> [How to complete this task]:
Look through the entries below and extract exactly the lines from the one containing "Calculated properties" through the one containing "amorphous Ta₂O₅ film", ends included.

Saved data entries
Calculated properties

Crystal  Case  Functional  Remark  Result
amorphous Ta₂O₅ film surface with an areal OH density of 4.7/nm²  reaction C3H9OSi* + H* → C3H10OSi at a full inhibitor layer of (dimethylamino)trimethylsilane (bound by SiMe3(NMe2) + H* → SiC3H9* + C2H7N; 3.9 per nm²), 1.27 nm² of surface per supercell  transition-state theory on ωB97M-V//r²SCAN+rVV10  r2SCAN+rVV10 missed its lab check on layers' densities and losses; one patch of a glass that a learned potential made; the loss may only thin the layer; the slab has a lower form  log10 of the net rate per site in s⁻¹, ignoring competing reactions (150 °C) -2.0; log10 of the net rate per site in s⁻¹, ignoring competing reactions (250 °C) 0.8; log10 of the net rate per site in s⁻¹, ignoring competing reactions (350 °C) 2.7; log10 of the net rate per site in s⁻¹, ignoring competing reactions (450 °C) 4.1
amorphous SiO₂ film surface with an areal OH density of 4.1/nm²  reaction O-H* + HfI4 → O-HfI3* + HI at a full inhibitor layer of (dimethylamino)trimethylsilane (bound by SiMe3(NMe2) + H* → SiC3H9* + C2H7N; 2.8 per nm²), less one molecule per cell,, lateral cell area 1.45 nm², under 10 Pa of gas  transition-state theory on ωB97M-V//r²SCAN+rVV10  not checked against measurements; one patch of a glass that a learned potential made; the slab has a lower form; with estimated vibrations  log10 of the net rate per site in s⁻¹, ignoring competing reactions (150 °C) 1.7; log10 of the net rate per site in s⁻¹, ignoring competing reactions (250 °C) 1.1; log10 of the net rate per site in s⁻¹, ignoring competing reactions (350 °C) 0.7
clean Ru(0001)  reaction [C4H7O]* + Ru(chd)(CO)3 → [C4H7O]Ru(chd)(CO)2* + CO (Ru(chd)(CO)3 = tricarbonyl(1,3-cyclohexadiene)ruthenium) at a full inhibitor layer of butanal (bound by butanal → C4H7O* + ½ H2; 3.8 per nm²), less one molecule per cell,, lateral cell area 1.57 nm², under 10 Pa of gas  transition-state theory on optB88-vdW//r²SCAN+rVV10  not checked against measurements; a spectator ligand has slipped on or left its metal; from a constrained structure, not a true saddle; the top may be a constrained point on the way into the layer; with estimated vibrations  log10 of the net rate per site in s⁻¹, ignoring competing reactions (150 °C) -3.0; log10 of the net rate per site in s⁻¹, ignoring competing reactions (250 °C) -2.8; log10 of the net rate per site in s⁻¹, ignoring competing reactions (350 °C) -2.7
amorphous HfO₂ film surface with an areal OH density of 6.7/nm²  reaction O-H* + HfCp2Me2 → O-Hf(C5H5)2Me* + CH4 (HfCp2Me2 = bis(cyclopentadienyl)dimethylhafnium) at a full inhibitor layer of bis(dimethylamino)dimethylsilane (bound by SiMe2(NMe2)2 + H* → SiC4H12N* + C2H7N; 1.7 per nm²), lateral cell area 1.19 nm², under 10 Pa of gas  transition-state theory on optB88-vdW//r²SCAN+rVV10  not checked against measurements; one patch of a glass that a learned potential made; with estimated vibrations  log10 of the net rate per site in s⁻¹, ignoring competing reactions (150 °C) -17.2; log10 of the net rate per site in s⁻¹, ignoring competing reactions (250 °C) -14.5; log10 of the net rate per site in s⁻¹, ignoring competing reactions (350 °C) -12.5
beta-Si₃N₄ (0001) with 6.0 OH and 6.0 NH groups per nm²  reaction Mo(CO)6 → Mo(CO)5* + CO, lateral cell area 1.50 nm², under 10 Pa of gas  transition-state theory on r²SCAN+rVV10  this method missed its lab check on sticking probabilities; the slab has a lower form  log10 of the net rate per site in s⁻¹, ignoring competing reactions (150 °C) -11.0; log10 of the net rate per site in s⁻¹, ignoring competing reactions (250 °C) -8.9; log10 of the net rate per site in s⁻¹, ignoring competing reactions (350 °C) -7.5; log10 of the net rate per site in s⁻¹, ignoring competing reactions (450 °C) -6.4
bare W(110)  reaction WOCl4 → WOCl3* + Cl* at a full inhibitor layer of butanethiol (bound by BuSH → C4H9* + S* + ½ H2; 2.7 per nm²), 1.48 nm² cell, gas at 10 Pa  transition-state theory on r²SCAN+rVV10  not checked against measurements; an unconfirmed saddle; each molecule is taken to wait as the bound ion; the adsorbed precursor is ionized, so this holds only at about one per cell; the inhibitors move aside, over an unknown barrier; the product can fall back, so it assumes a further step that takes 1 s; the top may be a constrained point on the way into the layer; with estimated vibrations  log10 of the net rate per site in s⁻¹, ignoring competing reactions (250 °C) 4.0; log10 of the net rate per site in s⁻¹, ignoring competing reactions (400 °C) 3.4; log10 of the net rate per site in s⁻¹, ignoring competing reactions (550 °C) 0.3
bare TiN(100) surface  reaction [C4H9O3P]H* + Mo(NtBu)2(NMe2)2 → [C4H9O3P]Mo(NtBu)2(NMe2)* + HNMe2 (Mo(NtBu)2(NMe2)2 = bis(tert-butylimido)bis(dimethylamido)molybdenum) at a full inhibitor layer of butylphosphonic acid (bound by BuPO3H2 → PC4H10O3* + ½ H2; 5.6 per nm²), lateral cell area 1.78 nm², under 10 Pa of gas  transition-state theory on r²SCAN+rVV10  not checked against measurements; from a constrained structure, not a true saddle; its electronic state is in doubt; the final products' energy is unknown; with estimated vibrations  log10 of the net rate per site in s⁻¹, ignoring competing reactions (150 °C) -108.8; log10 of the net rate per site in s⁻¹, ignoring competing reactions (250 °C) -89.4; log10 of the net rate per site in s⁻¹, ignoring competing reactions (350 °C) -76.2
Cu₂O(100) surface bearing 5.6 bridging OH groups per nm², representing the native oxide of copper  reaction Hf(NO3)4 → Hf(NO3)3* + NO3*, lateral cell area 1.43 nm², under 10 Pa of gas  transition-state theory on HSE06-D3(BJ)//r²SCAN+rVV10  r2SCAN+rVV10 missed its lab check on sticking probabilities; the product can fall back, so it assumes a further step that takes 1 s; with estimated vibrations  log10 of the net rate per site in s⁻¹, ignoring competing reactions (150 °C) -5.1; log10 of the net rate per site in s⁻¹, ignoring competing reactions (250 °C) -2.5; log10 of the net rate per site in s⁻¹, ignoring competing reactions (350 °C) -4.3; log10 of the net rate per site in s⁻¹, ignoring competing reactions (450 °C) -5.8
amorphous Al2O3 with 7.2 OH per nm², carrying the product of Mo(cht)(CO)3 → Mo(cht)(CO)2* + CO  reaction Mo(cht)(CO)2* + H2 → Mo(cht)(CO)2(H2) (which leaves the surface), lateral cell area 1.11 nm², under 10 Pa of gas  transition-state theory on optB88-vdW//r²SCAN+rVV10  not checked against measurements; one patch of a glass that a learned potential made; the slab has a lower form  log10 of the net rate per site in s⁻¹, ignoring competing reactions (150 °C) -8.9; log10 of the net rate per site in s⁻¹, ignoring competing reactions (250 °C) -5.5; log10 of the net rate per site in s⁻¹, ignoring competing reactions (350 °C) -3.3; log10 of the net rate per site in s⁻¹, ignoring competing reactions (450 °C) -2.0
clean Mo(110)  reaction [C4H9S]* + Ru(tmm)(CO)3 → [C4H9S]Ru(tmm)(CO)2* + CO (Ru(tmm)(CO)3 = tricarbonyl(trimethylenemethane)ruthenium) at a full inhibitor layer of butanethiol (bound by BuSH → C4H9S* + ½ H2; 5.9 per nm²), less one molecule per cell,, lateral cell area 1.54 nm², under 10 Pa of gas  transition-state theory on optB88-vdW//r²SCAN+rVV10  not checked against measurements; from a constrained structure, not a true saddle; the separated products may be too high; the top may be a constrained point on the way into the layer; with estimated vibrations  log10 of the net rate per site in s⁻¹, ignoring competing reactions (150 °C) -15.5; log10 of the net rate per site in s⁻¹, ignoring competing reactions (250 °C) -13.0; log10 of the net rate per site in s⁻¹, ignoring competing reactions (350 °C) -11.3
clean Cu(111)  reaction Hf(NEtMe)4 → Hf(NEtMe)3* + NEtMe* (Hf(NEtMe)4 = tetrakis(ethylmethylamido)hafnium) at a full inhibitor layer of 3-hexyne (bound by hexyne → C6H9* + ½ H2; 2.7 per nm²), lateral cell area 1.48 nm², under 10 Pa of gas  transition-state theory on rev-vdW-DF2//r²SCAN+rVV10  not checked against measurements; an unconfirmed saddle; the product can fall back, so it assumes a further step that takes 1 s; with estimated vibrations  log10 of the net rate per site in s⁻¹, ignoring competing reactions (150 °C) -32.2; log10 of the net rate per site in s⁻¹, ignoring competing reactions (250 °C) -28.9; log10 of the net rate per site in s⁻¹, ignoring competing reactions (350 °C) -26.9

...

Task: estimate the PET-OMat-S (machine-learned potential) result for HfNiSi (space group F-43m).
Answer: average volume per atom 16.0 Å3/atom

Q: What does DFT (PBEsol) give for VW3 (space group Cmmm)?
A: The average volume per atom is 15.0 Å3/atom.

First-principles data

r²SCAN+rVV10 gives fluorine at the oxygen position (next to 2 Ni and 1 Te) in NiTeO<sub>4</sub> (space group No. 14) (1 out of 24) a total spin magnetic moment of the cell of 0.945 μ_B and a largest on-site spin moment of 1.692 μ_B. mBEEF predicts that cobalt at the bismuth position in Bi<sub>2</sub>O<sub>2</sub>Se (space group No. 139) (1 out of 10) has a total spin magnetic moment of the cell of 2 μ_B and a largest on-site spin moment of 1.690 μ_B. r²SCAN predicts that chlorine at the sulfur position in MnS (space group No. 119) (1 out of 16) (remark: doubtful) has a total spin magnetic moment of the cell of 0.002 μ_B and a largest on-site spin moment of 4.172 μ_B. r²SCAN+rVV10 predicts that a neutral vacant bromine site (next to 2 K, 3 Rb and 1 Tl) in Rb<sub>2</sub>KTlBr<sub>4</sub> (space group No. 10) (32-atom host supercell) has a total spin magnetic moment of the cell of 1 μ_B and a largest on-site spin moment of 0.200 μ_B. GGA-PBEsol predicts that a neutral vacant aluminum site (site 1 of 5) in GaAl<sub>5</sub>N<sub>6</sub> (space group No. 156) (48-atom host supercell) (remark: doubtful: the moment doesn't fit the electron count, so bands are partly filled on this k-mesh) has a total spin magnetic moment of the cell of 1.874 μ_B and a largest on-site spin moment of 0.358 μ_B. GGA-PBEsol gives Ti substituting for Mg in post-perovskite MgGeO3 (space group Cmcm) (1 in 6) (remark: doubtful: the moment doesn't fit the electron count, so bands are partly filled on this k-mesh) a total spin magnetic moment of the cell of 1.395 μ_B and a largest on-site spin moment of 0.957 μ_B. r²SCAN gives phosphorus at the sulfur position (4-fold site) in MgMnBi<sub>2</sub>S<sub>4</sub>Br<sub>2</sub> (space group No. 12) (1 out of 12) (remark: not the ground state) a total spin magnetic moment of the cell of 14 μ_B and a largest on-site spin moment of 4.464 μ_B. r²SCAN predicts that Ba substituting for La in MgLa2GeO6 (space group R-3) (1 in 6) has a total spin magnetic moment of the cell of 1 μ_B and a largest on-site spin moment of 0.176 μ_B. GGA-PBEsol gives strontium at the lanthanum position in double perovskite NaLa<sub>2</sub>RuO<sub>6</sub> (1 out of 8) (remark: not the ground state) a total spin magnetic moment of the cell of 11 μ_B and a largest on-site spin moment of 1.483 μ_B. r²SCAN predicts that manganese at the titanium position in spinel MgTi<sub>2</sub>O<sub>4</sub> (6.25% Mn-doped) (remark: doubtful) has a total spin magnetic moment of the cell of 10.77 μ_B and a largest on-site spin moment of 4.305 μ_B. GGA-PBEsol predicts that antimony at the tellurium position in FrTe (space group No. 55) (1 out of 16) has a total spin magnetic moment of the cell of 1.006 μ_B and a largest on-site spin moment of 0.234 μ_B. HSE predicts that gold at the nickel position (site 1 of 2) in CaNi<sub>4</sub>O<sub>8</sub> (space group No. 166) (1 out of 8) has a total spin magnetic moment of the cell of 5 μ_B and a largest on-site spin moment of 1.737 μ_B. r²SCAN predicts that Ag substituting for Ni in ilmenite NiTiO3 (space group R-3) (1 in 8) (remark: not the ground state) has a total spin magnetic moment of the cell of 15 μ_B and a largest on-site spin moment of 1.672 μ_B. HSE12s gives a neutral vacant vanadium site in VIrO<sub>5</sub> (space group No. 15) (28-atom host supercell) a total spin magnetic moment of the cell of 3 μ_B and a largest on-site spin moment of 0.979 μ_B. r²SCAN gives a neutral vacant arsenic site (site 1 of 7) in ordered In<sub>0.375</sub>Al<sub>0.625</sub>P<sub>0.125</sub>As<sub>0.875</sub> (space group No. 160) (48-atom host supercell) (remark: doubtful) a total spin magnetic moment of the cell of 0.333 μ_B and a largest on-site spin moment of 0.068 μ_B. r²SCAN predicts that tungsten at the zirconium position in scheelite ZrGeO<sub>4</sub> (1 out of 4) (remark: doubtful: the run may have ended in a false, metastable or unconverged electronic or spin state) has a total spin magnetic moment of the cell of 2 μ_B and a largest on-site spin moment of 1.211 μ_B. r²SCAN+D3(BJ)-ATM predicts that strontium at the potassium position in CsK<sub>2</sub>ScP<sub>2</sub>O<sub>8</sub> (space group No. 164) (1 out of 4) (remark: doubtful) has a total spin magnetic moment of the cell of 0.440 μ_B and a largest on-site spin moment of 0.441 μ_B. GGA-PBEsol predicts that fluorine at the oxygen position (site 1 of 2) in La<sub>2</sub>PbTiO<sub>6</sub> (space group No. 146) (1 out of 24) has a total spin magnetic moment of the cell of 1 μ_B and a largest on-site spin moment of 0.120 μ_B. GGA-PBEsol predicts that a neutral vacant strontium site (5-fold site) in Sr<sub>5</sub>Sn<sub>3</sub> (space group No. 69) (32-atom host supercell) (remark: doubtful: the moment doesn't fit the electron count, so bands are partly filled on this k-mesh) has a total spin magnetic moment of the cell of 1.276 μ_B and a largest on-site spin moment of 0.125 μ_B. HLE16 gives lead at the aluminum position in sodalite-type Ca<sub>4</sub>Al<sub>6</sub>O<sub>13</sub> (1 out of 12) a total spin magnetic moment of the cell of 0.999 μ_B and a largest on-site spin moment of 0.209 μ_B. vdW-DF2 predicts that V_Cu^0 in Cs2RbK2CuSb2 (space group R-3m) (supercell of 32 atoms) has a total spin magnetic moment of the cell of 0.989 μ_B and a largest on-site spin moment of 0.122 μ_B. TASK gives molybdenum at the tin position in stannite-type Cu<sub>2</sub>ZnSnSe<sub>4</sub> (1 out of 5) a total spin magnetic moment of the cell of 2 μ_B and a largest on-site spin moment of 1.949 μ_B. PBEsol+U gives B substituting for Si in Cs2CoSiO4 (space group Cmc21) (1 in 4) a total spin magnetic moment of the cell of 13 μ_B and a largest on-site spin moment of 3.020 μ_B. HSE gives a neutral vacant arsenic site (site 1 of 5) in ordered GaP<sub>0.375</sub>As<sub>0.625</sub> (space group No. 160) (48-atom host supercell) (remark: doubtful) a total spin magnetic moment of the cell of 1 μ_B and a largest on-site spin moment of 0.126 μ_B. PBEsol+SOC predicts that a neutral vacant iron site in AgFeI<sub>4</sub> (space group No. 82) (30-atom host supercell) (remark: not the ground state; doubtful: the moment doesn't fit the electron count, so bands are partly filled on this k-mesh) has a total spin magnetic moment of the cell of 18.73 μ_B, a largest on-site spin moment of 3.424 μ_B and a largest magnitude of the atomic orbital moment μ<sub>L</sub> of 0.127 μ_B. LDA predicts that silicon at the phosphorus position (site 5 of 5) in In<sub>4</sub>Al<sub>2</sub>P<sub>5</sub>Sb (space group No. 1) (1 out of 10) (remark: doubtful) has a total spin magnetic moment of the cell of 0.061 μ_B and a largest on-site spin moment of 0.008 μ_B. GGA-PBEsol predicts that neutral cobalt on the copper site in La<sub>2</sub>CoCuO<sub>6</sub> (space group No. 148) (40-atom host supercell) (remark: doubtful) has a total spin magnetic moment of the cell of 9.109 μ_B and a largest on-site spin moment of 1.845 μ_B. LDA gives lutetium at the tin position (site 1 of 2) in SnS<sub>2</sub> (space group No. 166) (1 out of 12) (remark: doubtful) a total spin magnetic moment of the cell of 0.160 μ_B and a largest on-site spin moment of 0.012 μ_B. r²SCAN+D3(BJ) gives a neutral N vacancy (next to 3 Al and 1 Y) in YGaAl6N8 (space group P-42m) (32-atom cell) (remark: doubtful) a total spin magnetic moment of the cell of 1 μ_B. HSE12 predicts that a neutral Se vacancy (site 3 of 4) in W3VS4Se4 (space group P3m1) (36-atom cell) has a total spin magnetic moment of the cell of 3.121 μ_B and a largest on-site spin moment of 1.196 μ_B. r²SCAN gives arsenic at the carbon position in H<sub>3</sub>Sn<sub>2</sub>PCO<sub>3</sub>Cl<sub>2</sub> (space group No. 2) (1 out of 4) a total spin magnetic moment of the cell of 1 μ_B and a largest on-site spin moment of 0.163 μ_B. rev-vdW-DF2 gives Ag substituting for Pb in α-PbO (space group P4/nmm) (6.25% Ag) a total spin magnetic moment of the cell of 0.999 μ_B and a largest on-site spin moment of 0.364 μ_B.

> [Exercise output]:
Calculated properties

Crystal  Case  Functional  Remark  Result
amorphous Ta₂O₅ film surface with an areal OH density of 4.7/nm²  reaction C3H9OSi* + H* → C3H10OSi at a full inhibitor layer of (dimethylamino)trimethylsilane (bound by SiMe3(NMe2) + H* → SiC3H9* + C2H7N; 3.9 per nm²), 1.27 nm² of surface per supercell  transition-state theory on ωB97M-V//r²SCAN+rVV10  r2SCAN+rVV10 missed its lab check on layers' densities and losses; one patch of a glass that a learned potential made; the loss may only thin the layer; the slab has a lower form  log10 of the net rate per site in s⁻¹, ignoring competing reactions (150 °C) -2.0; log10 of the net rate per site in s⁻¹, ignoring competing reactions (250 °C) 0.8; log10 of the net rate per site in s⁻¹, ignoring competing reactions (350 °C) 2.7; log10 of the net rate per site in s⁻¹, ignoring competing reactions (450 °C) 4.1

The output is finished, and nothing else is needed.